● Required work:
If a line includes the word "about", it belongs in the count; state the total for the data below and add nothing.
* * * * * * *
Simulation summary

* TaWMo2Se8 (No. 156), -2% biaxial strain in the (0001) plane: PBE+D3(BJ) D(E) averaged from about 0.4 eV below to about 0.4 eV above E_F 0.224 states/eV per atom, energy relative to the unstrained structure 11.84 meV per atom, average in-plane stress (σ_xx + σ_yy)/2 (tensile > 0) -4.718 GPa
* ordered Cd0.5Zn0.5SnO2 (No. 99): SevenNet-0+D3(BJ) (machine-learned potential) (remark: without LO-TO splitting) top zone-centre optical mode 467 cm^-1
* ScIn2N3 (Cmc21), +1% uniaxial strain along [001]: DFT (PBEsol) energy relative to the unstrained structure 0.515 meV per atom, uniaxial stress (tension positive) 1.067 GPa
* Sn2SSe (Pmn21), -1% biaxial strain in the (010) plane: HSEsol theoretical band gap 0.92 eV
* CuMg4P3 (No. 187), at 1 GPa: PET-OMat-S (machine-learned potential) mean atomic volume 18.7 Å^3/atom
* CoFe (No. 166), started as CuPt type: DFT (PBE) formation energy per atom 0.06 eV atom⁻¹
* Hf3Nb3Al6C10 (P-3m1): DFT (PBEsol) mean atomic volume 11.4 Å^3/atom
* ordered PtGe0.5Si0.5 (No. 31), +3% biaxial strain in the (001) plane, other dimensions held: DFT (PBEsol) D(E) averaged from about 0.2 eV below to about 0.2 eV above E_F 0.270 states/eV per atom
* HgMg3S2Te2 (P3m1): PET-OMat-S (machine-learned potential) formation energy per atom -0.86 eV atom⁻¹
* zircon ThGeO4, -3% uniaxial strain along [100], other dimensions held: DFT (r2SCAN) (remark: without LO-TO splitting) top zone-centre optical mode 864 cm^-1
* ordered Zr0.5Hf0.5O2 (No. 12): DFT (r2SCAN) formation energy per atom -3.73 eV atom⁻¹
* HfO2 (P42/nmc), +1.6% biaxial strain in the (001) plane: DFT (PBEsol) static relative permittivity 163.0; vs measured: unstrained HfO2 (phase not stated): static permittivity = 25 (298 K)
* * * * * * *
● Answer to the problem:
2